Reproduce the entries so that every line matches the original exactly.

Stored data entries:
:::::

Crystal  System  Functional  Remark  Result
an adlayer of IrCp on Ir(211)  1.82 nm² cell  r2SCAN+rVV10//rev-vdW-DF2  not checked against measurements  E_form per adsorbate (mean, 0.5 nm⁻², reference states Ir(s), CH4(g), H2(g)) 4.14 eV; E_form per adsorbate (mean, 1.1 nm⁻², reference states Ir(s), CH4(g), H2(g)) 4.18 eV; E_form per adsorbate (mean, 1.6 nm⁻², reference states Ir(s), CH4(g), H2(g)) 4.27 eV; E_form per adsorbate (mean, 2.2 nm⁻², reference states Ir(s), CH4(g), H2(g)) 4.31 eV; E_form per adsorbate (mean, 2.7 nm⁻², reference states Ir(s), CH4(g), H2(g)) 4.51 eV; E_form per adsorbate (mean, 3.3 nm⁻², reference states Ir(s), CH4(g), H2(g)) 4.72 eV
gaseous NI3  name: nitrogen triiodide  ωB97M-V//ωB97X-D3(BJ)  -  I 5p weight in the excess-electron MO of the relaxed anion 65 %; N 2p weight in the excess-electron MO of the relaxed anion 20 %; N 2s weight in the excess-electron MO of the relaxed anion 11 %; r.m.s. radius of the attached electron's orbital in the geometry-optimised anion 2.5 angstrom
Ru(0001) (clean surface)  reaction Ru(EtCp)2 → C14H17Ru* + H* (by C-H scission; Ru(EtCp)2 = bis(ethylcyclopentadienyl)ruthenium) at a full inhibitor layer of ethanol (bound by EtOH → C2H5O* + ½ H2; 5.7 per nm²), 1.57 nm² cell, gas at 10 Pa  transition-state theory on optB88-vdW//r2SCAN+rVV10  not checked against measurements; assumes that the H is carried off; the inhibitors move aside, over an unknown barrier; with estimated vibrations  log10 of net reaction events per site per second at 150 °C, disregarding competing reactions -8.6; log10 of net reaction events per site per second at 250 °C, disregarding competing reactions -7.2; log10 of net reaction events per site per second at 350 °C, disregarding competing reactions -6.3
bond-breaking step that turns adsorbed CH3Cl into adsorbed CH3 plus chlorine adatom on Al/Ni-terminated NiAl(110)  -  RPBE//rev-vdW-DF2  not checked against measurements  reaction energy at infinite separation of the adsorbed species -0.36 eV
amorphous-phase In2O3  O atom (bonded to 4 In at 2.13 to 2.30 Å), defect-free, quenched sample 2  r2SCAN with semicore states  such values missed their lab check; a learned potential made the glass  C_Q(¹⁷O) 2.30 MHz
surface reaction Co(CH3N(CH3)CH2CHN(CH3)CH3)Cl2(ads) → CoCl2(ads) + CH3N(CH3)CH2CHN(CH3)CH3(ads) on CoAl(110) with mixed Al/Co termination  -  RPBE//rev-vdW-DF2  this method puts whole depositions too far uphill  reaction energy at infinite separation of the adsorbed species 0.08 eV
wurtzite GaN  vacancy-aluminum pair (V(Ga)–Al(Ga)), charge -1, spin 1, about C1 symmetry, nucleus: Ga with 4 N at 1.93 to 1.98 Å, 1.93 Å from the atom with the most spin  r2SCAN on HSE06 geometries  -  nuclear quadrupole coupling constant (NQCC) of gallium-69 16.4 MHz; local spin population from Voronoi analysis -0.007 electrons
diamond cubic Si  hydrogen-silver pair (H(i)–Ag(Si)), charge -1, spin 1/2, about Cs symmetry  PBEsol on HSE06 geometries  not fully relaxed  summed spin population Σρ(Ag) 0.13 electrons; summed spin population Σρ(H) 0.02 electrons; summed spin population Σρ(Si) 0.85 electrons
single gas-phase pair of neutral Ba and Os atoms  lowest electronic state found, relative to the separate atoms  scalar-relativistic ωB97M-V  not checked against measurements  interaction energy ΔE_int at 0.9 Å 521.4 eV; interaction energy ΔE_int at 1 Å 326.4 eV; interaction energy ΔE_int at 1.1 Å 204.5 eV
bare Cu(111)  full inhibitor layer of butyl(dimethylamino)dimethylsilane (bound by SiMe2(nBu)(NMe2) → SiC8H20N* + ½ H2), 1.48 nm² cell, 1.3 molecules per nm²  r2SCAN+rVV10  -  Φ 3.42 eV
BaTiO3 perovskite  (001) film at +2% biaxial strain, space group Amm2  DFT-LDA  not checked against measurements  ΔE_strain relative to the unstrained structure 25.6 meV per formula unit; average in-plane stress (tensile positive) 3.4 GPa
zinc-blende Ge0.5Si0.5  indium atom occupying a silicon lattice site (In(Si)), ordered model, charge -1, no free-carrier scattering  PBEsol (partly with r2SCAN force constants) + T-matrix and Boltzmann transport  the same calculation in r2SCAN missed its lab check on dopants that give free carriers; the real, disordered material conducts heat much less well  defect density threshold for 10% suppression of κph at T = 300 K 1.3e+18 cm⁻³; defect density threshold for 50% suppression of κph at T = 300 K 5.1e+19 cm⁻³
near-interfacial V_O in an amorphous Al2O3/InGa3Zn2O8 bilayer, both layers amorphous  5.0 Å into the amorphous InGa3Zn2O8 from interface 1, at a site bonded to 2 Ga + 2 Zn  HSE06 hybrid DFT  one site in one model; one charge is only metastable; the glass itself may hold the carrier; includes a wider rearrangement of the stack; not converged with the cell's size; a lower structure may be missing; this method missed its lab check; includes rebonding  E − EV of amorphous InGa3Zn2O8 for the vertical +1 → +2 transition 0.60 eV; relaxation energy after the vertical transition from charge +1 to +2 2.42 eV; mass-weighted atomic displacement on charge capture or emission, ΔQ (+2/+1) 11.9 amu^½ Å
rutile-type TiO2 with 2 substitutional Y on the Ti sublattice and 1 vacancy on the O sublattice per 8-formula-unit cell  lowest arrangement found, (001) film at -2% biaxial strain, space group Imm2  DFT (PBEsol)  not checked against measurements  min. optical phonon freq. at Γ (23 atoms/cell, no NAC) 22 1/cm; highest Γ-point optical phonon frequency (23-atom cell, without LO-TO splitting) 838 1/cm
dissociation of adsorbed Ti(CH3)Cl2 into adsorbed TiCl2 and CH3 on the Si-terminated C54 TiSi2(111) surface  -  harmonic transition-state theory on r2SCAN+rVV10//rev-vdW-DF2  the same calculation in rev-vdW-DF2 missed its lab check on barriers  log₁₀(k_−1/s⁻¹), reverse step, per site with θ = 1 for each reacting adsorbate, T = 300 °C 7.7
amorphous SiO2 film surface with an areal OH density of 4.1/nm²  bis(cyclopentadienyl)dimethylhafnium adsorbed on a full inhibitor layer of bis(dimethylamino)dimethylsilane (bound by SiMe2(NMe2)2 + H* → SiC4H12N* + C2H7N; 2.1 per nm²), 1.45 nm² cell, gas at 10 Pa  transition-state theory on r2SCAN+rVV10  not checked against measurements; one patch of a glass that a learned potential made; the slab has a lower form; with estimated vibrations  log10 θeq of the intact molecule at 250 °C, neglecting reactions -6.7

:::::

ANSWER TO THIS TASK —
Crystal  System  Functional  Remark  Result
an adlayer of IrCp on Ir(211)  1.82 nm² cell  r2SCAN+rVV10//rev-vdW-DF2  not checked against measurements  E_form per adsorbate (mean, 0.5 nm⁻², reference states Ir(s), CH4(g), H2(g)) 4.14 eV; E_form per adsorbate (mean, 1.1 nm⁻², reference states Ir(s), CH4(g), H2(g)) 4.18 eV; E_form per adsorbate (mean, 1.6 nm⁻², reference states Ir(s), CH4(g), H2(g)) 4.27 eV; E_form per adsorbate (mean, 2.2 nm⁻², reference states Ir(s), CH4(g), H2(g)) 4.31 eV; E_form per adsorbate (mean, 2.7 nm⁻², reference states Ir(s), CH4(g), H2(g)) 4.51 eV; E_form per adsorbate (mean, 3.3 nm⁻², reference states Ir(s), CH4(g), H2(g)) 4.72 eV
gaseous NI3  name: nitrogen triiodide  ωB97M-V//ωB97X-D3(BJ)  -  I 5p weight in the excess-electron MO of the relaxed anion 65 %; N 2p weight in the excess-electron MO of the relaxed anion 20 %; N 2s weight in the excess-electron MO of the relaxed anion 11 %; r.m.s. radius of the attached electron's orbital in the geometry-optimised anion 2.5 angstrom
Ru(0001) (clean surface)  reaction Ru(EtCp)2 → C14H17Ru* + H* (by C-H scission; Ru(EtCp)2 = bis(ethylcyclopentadienyl)ruthenium) at a full inhibitor layer of ethanol (bound by EtOH → C2H5O* + ½ H2; 5.7 per nm²), 1.57 nm² cell, gas at 10 Pa  transition-state theory on optB88-vdW//r2SCAN+rVV10  not checked against measurements; assumes that the H is carried off; the inhibitors move aside, over an unknown barrier; with estimated vibrations  log10 of net reaction events per site per second at 150 °C, disregarding competing reactions -8.6; log10 of net reaction events per site per second at 250 °C, disregarding competing reactions -7.2; log10 of net reaction events per site per second at 350 °C, disregarding competing reactions -6.3
bond-breaking step that turns adsorbed CH3Cl into adsorbed CH3 plus chlorine adatom on Al/Ni-terminated NiAl(110)  -  RPBE//rev-vdW-DF2  not checked against measurements  reaction energy at infinite separation of the adsorbed species -0.36 eV
amorphous-phase In2O3  O atom (bonded to 4 In at 2.13 to 2.30 Å), defect-free, quenched sample 2  r2SCAN with semicore states  such values missed their lab check; a learned potential made the glass  C_Q(¹⁷O) 2.30 MHz
surface reaction Co(CH3N(CH3)CH2CHN(CH3)CH3)Cl2(ads) → CoCl2(ads) + CH3N(CH3)CH2CHN(CH3)CH3(ads) on CoAl(110) with mixed Al/Co termination  -  RPBE//rev-vdW-DF2  this method puts whole depositions too far uphill  reaction energy at infinite separation of the adsorbed species 0.08 eV
wurtzite GaN  vacancy-aluminum pair (V(Ga)–Al(Ga)), charge -1, spin 1, about C1 symmetry, nucleus: Ga with 4 N at 1.93 to 1.98 Å, 1.93 Å from the atom with the most spin  r2SCAN on HSE06 geometries  -  nuclear quadrupole coupling constant (NQCC) of gallium-69 16.4 MHz; local spin population from Voronoi analysis -0.007 electrons
diamond cubic Si  hydrogen-silver pair (H(i)–Ag(Si)), charge -1, spin 1/2, about Cs symmetry  PBEsol on HSE06 geometries  not fully relaxed  summed spin population Σρ(Ag) 0.13 electrons; summed spin population Σρ(H) 0.02 electrons; summed spin population Σρ(Si) 0.85 electrons
single gas-phase pair of neutral Ba and Os atoms  lowest electronic state found, relative to the separate atoms  scalar-relativistic ωB97M-V  not checked against measurements  interaction energy ΔE_int at 0.9 Å 521.4 eV; interaction energy ΔE_int at 1 Å 326.4 eV; interaction energy ΔE_int at 1.1 Å 204.5 eV
bare Cu(111)  full inhibitor layer of butyl(dimethylamino)dimethylsilane (bound by SiMe2(nBu)(NMe2) → SiC8H20N* + ½ H2), 1.48 nm² cell, 1.3 molecules per nm²  r2SCAN+rVV10  -  Φ 3.42 eV
BaTiO3 perovskite  (001) film at +2% biaxial strain, space group Amm2  DFT-LDA  not checked against measurements  ΔE_strain relative to the unstrained structure 25.6 meV per formula unit; average in-plane stress (tensile positive) 3.4 GPa
zinc-blende Ge0.5Si0.5  indium atom occupying a silicon lattice site (In(Si)), ordered model, charge -1, no free-carrier scattering  PBEsol (partly with r2SCAN force constants) + T-matrix and Boltzmann transport  the same calculation in r2SCAN missed its lab check on dopants that give free carriers; the real, disordered material conducts heat much less well  defect density threshold for 10% suppression of κph at T = 300 K 1.3e+18 cm⁻³; defect density threshold for 50% suppression of κph at T = 300 K 5.1e+19 cm⁻³
near-interfacial V_O in an amorphous Al2O3/InGa3Zn2O8 bilayer, both layers amorphous  5.0 Å into the amorphous InGa3Zn2O8 from interface 1, at a site bonded to 2 Ga + 2 Zn  HSE06 hybrid DFT  one site in one model; one charge is only metastable; the glass itself may hold the carrier; includes a wider rearrangement of the stack; not converged with the cell's size; a lower structure may be missing; this method missed its lab check; includes rebonding  E − EV of amorphous InGa3Zn2O8 for the vertical +1 → +2 transition 0.60 eV; relaxation energy after the vertical transition from charge +1 to +2 2.42 eV; mass-weighted atomic displacement on charge capture or emission, ΔQ (+2/+1) 11.9 amu^½ Å
rutile-type TiO2 with 2 substitutional Y on the Ti sublattice and 1 vacancy on the O sublattice per 8-formula-unit cell  lowest arrangement found, (001) film at -2% biaxial strain, space group Imm2  DFT (PBEsol)  not checked against measurements  min. optical phonon freq. at Γ (23 atoms/cell, no NAC) 22 1/cm; highest Γ-point optical phonon frequency (23-atom cell, without LO-TO splitting) 838 1/cm
dissociation of adsorbed Ti(CH3)Cl2 into adsorbed TiCl2 and CH3 on the Si-terminated C54 TiSi2(111) surface  -  harmonic transition-state theory on r2SCAN+rVV10//rev-vdW-DF2  the same calculation in rev-vdW-DF2 missed its lab check on barriers  log₁₀(k_−1/s⁻¹), reverse step, per site with θ = 1 for each reacting adsorbate, T = 300 °C 7.7
amorphous SiO2 film surface with an areal OH density of 4.1/nm²  bis(cyclopentadienyl)dimethylhafnium adsorbed on a full inhibitor layer of bis(dimethylamino)dimethylsilane (bound by SiMe2(NMe2)2 + H* → SiC4H12N* + C2H7N; 2.1 per nm²), 1.45 nm² cell, gas at 10 Pa  transition-state theory on r2SCAN+rVV10  not checked against measurements; one patch of a glass that a learned potential made; the slab has a lower form; with estimated vibrations  log10 θeq of the intact molecule at 250 °C, neglecting reactions -6.7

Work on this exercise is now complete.